• [Aim of the task] A verbatim copy of the listing is the expected output.

• [Dataset extract]
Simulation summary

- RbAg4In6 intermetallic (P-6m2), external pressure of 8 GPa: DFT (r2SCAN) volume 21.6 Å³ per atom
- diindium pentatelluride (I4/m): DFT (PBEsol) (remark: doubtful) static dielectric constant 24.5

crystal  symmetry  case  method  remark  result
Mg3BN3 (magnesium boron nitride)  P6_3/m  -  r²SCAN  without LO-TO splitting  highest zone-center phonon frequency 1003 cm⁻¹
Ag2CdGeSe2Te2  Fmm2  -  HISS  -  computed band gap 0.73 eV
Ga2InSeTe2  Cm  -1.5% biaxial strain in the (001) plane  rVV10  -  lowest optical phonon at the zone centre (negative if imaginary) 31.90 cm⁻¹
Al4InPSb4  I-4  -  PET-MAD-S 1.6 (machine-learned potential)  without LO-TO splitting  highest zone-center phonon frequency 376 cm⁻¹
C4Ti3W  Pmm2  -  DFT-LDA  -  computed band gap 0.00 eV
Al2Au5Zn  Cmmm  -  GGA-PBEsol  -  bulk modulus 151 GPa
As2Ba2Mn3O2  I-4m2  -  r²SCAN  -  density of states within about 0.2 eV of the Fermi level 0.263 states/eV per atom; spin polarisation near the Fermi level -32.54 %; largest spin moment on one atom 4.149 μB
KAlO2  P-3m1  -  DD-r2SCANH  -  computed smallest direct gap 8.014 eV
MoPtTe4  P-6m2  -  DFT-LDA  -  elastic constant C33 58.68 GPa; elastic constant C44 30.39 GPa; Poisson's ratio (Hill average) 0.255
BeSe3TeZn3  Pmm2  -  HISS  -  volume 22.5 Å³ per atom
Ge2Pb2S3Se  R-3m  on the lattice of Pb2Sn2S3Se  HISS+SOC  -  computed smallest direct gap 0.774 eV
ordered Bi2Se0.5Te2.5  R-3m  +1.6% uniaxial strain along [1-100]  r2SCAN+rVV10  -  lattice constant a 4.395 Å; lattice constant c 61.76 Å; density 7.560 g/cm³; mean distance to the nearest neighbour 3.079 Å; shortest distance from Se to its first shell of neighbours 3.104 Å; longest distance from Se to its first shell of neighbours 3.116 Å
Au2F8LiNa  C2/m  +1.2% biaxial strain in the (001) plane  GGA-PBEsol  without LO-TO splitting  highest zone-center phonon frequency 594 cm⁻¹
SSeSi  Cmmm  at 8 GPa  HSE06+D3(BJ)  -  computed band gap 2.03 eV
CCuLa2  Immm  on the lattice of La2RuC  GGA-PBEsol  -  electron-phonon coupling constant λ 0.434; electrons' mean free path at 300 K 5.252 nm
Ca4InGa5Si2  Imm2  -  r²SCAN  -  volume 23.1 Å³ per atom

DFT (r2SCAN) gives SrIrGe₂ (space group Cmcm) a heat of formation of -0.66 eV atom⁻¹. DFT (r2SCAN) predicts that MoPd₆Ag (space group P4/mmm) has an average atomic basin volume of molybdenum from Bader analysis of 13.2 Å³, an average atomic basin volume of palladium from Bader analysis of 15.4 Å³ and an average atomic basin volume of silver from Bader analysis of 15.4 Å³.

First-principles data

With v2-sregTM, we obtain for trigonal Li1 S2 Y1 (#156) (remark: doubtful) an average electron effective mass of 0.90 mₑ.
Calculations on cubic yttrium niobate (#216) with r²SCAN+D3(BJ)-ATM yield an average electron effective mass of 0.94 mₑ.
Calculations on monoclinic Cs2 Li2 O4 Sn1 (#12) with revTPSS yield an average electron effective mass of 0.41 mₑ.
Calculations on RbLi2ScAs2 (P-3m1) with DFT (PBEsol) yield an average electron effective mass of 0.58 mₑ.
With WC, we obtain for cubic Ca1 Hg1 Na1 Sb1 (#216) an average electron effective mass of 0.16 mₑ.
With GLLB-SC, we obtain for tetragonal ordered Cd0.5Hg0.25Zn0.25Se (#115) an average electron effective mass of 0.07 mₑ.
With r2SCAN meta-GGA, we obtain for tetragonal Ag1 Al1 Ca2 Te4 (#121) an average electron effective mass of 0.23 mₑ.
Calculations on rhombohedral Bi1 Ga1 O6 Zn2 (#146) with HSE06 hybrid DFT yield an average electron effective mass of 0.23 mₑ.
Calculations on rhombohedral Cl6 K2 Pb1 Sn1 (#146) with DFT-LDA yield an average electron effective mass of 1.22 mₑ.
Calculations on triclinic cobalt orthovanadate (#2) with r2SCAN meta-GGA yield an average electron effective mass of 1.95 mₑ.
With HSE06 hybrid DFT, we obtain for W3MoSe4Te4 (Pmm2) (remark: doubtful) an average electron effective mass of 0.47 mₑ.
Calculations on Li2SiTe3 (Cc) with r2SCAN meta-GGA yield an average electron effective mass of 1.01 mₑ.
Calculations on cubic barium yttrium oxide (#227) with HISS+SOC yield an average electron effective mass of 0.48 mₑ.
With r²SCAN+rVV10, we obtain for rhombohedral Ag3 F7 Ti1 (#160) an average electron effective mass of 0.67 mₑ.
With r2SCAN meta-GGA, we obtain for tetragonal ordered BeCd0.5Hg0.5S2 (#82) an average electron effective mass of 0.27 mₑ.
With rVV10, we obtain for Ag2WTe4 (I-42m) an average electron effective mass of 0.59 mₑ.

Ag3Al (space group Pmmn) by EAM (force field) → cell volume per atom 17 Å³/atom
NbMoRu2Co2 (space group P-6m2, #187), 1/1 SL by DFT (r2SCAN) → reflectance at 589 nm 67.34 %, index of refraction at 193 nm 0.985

• [Response]
Simulation summary

- RbAg4In6 intermetallic (P-6m2), external pressure of 8 GPa: DFT (r2SCAN) volume 21.6 Å³ per atom
- diindium pentatelluride (I4/m): DFT (PBEsol) (remark: doubtful) static dielectric constant 24.5

crystal  symmetry  case  method  remark  result
Mg3BN3 (magnesium boron nitride)  P6_3/m  -  r²SCAN  without LO-TO splitting  highest zone-center phonon frequency 1003 cm⁻¹
Ag2CdGeSe2Te2  Fmm2  -  HISS  -  computed band gap 0.73 eV
Ga2InSeTe2  Cm  -1.5% biaxial strain in the (001) plane  rVV10  -  lowest optical phonon at the zone centre (negative if imaginary) 31.90 cm⁻¹
Al4InPSb4  I-4  -  PET-MAD-S 1.6 (machine-learned potential)  without LO-TO splitting  highest zone-center phonon frequency 376 cm⁻¹
C4Ti3W  Pmm2  -  DFT-LDA  -  computed band gap 0.00 eV
Al2Au5Zn  Cmmm  -  GGA-PBEsol  -  bulk modulus 151 GPa
As2Ba2Mn3O2  I-4m2  -  r²SCAN  -  density of states within about 0.2 eV of the Fermi level 0.263 states/eV per atom; spin polarisation near the Fermi level -32.54 %; largest spin moment on one atom 4.149 μB
KAlO2  P-3m1  -  DD-r2SCANH  -  computed smallest direct gap 8.014 eV
MoPtTe4  P-6m2  -  DFT-LDA  -  elastic constant C33 58.68 GPa; elastic constant C44 30.39 GPa; Poisson's ratio (Hill average) 0.255
BeSe3TeZn3  Pmm2  -  HISS  -  volume 22.5 Å³ per atom
Ge2Pb2S3Se  R-3m  on the lattice of Pb2Sn2S3Se  HISS+SOC  -  computed smallest direct gap 0.774 eV
ordered Bi2Se0.5Te2.5  R-3m  +1.6% uniaxial strain along [1-100]  r2SCAN+rVV10  -  lattice constant a 4.395 Å; lattice constant c 61.76 Å; density 7.560 g/cm³; mean distance to the nearest neighbour 3.079 Å; shortest distance from Se to its first shell of neighbours 3.104 Å; longest distance from Se to its first shell of neighbours 3.116 Å
Au2F8LiNa  C2/m  +1.2% biaxial strain in the (001) plane  GGA-PBEsol  without LO-TO splitting  highest zone-center phonon frequency 594 cm⁻¹
SSeSi  Cmmm  at 8 GPa  HSE06+D3(BJ)  -  computed band gap 2.03 eV
CCuLa2  Immm  on the lattice of La2RuC  GGA-PBEsol  -  electron-phonon coupling constant λ 0.434; electrons' mean free path at 300 K 5.252 nm
Ca4InGa5Si2  Imm2  -  r²SCAN  -  volume 23.1 Å³ per atom

DFT (r2SCAN) gives SrIrGe₂ (space group Cmcm) a heat of formation of -0.66 eV atom⁻¹. DFT (r2SCAN) predicts that MoPd₆Ag (space group P4/mmm) has an average atomic basin volume of molybdenum from Bader analysis of 13.2 Å³, an average atomic basin volume of palladium from Bader analysis of 15.4 Å³ and an average atomic basin volume of silver from Bader analysis of 15.4 Å³.

First-principles data

With v2-sregTM, we obtain for trigonal Li1 S2 Y1 (#156) (remark: doubtful) an average electron effective mass of 0.90 mₑ.
Calculations on cubic yttrium niobate (#216) with r²SCAN+D3(BJ)-ATM yield an average electron effective mass of 0.94 mₑ.
Calculations on monoclinic Cs2 Li2 O4 Sn1 (#12) with revTPSS yield an average electron effective mass of 0.41 mₑ.
Calculations on RbLi2ScAs2 (P-3m1) with DFT (PBEsol) yield an average electron effective mass of 0.58 mₑ.
With WC, we obtain for cubic Ca1 Hg1 Na1 Sb1 (#216) an average electron effective mass of 0.16 mₑ.
With GLLB-SC, we obtain for tetragonal ordered Cd0.5Hg0.25Zn0.25Se (#115) an average electron effective mass of 0.07 mₑ.
With r2SCAN meta-GGA, we obtain for tetragonal Ag1 Al1 Ca2 Te4 (#121) an average electron effective mass of 0.23 mₑ.
Calculations on rhombohedral Bi1 Ga1 O6 Zn2 (#146) with HSE06 hybrid DFT yield an average electron effective mass of 0.23 mₑ.
Calculations on rhombohedral Cl6 K2 Pb1 Sn1 (#146) with DFT-LDA yield an average electron effective mass of 1.22 mₑ.
Calculations on triclinic cobalt orthovanadate (#2) with r2SCAN meta-GGA yield an average electron effective mass of 1.95 mₑ.
With HSE06 hybrid DFT, we obtain for W3MoSe4Te4 (Pmm2) (remark: doubtful) an average electron effective mass of 0.47 mₑ.
Calculations on Li2SiTe3 (Cc) with r2SCAN meta-GGA yield an average electron effective mass of 1.01 mₑ.
Calculations on cubic barium yttrium oxide (#227) with HISS+SOC yield an average electron effective mass of 0.48 mₑ.
With r²SCAN+rVV10, we obtain for rhombohedral Ag3 F7 Ti1 (#160) an average electron effective mass of 0.67 mₑ.
With r2SCAN meta-GGA, we obtain for tetragonal ordered BeCd0.5Hg0.5S2 (#82) an average electron effective mass of 0.27 mₑ.
With rVV10, we obtain for Ag2WTe4 (I-42m) an average electron effective mass of 0.59 mₑ.

Ag3Al (space group Pmmn) by EAM (force field) → cell volume per atom 17 Å³/atom
NbMoRu2Co2 (space group P-6m2, #187), 1/1 SL by DFT (r2SCAN) → reflectance at 589 nm 67.34 %, index of refraction at 193 nm 0.985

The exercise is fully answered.